What lines of the material hold the string "compound"? Pull each of them out.

- - - - - - -

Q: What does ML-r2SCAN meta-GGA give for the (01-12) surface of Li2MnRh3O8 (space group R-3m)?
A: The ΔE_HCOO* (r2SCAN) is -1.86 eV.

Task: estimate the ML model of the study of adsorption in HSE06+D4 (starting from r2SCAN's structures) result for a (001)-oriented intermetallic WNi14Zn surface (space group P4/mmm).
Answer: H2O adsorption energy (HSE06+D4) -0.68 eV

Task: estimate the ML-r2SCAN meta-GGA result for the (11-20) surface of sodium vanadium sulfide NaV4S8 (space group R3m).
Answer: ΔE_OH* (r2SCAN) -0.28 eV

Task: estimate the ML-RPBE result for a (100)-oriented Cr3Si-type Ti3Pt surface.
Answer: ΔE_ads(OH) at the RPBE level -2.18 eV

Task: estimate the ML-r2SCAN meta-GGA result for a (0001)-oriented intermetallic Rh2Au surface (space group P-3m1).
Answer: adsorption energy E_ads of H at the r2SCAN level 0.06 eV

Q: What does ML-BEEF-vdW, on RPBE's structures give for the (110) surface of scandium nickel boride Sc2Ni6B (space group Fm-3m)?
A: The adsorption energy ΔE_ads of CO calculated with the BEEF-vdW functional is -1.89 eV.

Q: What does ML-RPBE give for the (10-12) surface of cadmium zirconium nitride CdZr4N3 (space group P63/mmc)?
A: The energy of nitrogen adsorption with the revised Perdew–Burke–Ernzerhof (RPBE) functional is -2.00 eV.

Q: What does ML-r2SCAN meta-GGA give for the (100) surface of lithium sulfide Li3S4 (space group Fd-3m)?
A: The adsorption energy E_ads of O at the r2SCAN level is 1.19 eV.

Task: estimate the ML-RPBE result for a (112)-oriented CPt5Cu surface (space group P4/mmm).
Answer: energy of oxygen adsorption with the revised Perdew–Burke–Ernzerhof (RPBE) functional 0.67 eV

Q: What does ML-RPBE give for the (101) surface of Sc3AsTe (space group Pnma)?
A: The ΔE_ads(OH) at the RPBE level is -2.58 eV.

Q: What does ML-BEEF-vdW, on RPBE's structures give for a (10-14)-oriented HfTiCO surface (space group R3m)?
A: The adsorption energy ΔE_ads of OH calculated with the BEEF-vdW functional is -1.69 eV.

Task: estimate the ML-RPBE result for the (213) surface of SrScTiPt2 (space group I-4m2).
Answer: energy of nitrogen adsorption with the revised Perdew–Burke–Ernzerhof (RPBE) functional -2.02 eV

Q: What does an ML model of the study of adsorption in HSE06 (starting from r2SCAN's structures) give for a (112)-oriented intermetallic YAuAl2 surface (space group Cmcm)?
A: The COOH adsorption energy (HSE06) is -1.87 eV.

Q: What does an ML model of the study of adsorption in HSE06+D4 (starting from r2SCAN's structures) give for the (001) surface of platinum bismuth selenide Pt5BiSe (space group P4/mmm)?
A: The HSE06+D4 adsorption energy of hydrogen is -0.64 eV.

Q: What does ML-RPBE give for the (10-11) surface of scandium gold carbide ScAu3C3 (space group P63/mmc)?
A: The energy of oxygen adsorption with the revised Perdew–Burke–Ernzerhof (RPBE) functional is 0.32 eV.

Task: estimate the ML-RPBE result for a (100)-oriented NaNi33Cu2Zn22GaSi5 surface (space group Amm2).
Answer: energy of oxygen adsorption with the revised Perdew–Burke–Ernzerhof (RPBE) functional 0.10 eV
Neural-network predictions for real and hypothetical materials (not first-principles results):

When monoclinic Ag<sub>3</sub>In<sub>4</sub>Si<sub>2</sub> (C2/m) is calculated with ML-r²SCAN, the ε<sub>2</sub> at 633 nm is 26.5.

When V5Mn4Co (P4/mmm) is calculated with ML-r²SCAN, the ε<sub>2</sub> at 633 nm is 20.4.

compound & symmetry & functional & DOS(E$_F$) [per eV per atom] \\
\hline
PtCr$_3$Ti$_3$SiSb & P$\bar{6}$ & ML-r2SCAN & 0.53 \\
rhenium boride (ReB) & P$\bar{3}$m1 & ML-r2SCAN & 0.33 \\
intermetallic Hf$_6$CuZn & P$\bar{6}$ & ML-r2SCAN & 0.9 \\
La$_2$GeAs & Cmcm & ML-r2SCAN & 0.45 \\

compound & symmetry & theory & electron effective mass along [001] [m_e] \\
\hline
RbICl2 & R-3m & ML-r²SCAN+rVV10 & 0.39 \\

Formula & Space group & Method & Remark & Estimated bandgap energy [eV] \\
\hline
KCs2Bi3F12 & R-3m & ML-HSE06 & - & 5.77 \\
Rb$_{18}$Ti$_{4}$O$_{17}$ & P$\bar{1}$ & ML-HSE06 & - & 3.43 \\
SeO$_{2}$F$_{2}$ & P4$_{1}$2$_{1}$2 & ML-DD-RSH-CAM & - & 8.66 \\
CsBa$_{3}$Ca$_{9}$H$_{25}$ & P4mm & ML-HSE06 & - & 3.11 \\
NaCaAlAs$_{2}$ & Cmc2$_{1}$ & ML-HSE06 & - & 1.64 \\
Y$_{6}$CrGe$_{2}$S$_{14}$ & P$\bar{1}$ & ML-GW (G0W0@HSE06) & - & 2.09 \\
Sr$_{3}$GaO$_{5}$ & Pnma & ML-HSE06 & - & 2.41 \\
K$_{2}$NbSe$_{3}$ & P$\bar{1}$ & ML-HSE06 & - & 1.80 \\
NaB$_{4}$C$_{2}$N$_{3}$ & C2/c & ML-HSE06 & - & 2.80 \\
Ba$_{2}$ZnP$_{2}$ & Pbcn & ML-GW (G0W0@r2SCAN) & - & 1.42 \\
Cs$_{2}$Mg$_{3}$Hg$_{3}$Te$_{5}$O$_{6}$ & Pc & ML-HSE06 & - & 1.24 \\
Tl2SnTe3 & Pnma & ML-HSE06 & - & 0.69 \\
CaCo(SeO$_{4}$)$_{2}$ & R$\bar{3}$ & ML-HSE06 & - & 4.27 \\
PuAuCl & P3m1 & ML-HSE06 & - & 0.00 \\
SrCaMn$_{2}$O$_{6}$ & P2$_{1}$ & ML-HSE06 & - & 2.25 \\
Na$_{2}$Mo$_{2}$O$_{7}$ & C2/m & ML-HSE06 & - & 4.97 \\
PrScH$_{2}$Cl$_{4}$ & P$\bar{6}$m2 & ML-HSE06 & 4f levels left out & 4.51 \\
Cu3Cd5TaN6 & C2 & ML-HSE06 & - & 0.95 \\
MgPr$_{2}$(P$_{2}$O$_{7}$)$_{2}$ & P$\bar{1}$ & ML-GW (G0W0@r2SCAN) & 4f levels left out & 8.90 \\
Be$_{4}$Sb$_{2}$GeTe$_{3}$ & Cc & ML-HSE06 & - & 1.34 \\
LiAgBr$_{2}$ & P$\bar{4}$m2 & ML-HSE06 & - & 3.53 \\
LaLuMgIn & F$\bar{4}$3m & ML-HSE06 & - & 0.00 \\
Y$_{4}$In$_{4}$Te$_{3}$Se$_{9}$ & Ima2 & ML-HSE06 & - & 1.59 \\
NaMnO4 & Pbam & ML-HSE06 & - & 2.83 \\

- - - - - - -

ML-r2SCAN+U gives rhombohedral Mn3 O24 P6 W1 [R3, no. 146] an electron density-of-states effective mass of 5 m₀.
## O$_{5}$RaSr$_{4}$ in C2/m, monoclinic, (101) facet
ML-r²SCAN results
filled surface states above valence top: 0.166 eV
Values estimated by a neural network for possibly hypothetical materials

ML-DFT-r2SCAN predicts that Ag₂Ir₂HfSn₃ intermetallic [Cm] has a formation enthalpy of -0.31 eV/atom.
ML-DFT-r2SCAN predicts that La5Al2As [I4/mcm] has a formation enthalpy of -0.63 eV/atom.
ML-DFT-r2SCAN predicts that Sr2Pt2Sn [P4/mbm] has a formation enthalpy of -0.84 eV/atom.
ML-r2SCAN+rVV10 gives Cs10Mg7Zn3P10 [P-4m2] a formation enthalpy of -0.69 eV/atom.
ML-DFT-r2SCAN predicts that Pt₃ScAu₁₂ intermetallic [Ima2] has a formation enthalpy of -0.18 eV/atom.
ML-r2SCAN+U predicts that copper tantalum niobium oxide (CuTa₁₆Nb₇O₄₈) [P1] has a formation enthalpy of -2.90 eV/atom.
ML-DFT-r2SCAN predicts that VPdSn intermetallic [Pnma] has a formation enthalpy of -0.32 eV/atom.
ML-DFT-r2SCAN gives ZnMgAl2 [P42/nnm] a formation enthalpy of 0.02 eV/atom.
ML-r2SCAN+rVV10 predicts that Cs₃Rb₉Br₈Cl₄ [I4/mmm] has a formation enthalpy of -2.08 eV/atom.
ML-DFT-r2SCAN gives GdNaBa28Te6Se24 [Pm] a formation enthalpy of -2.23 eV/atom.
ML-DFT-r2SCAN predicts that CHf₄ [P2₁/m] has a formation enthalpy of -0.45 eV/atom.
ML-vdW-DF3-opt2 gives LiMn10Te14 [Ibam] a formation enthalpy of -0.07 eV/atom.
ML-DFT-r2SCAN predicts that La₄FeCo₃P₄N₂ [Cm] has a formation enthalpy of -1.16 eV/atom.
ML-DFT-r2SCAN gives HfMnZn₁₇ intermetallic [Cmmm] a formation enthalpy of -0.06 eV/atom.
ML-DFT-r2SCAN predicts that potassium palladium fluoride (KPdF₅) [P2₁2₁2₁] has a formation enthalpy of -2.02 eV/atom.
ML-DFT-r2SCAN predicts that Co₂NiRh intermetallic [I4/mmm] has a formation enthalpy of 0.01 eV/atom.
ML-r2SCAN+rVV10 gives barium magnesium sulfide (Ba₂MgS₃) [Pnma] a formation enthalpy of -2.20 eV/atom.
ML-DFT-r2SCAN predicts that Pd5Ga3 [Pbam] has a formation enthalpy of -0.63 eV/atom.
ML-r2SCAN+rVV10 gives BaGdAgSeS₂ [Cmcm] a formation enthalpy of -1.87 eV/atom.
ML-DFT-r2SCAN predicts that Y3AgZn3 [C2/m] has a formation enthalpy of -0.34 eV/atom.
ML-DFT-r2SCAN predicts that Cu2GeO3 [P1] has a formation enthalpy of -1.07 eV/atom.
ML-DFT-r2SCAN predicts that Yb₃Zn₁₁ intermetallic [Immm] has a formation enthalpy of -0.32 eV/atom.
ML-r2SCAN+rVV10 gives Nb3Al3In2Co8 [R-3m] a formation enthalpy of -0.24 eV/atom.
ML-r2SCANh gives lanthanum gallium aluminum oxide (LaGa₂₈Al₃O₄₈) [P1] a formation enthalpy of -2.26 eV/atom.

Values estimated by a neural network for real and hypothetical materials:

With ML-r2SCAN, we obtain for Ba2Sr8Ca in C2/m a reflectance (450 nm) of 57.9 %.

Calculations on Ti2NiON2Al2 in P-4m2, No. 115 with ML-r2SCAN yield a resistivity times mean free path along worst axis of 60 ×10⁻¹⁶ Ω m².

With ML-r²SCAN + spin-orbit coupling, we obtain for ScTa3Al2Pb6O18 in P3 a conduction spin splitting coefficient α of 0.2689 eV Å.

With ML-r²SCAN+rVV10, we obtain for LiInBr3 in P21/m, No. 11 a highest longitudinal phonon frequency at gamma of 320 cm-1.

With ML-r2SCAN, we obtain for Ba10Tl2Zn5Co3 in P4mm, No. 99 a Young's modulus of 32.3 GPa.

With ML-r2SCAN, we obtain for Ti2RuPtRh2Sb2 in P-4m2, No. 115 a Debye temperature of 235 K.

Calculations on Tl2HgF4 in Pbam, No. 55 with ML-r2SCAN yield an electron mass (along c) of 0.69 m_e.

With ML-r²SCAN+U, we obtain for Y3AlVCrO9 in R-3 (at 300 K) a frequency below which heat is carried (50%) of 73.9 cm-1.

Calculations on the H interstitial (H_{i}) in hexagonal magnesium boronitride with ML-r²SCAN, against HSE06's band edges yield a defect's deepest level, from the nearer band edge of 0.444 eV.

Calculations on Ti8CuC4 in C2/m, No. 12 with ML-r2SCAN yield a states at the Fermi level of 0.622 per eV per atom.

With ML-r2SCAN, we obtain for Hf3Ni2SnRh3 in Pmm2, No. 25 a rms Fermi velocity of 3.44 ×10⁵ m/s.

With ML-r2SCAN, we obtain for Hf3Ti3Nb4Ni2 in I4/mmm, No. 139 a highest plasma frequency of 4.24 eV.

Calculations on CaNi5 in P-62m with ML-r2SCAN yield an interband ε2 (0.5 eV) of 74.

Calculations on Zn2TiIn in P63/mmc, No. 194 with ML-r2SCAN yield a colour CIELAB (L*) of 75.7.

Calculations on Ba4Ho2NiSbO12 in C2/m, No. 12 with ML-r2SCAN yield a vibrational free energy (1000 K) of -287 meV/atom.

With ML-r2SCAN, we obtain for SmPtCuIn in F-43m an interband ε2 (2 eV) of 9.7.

- - - - - - -

__EXERCISE RESPONSE__
compound & symmetry & functional & DOS(E$_F$) [per eV per atom] \\
compound & symmetry & theory & electron effective mass along [001] [m_e] \\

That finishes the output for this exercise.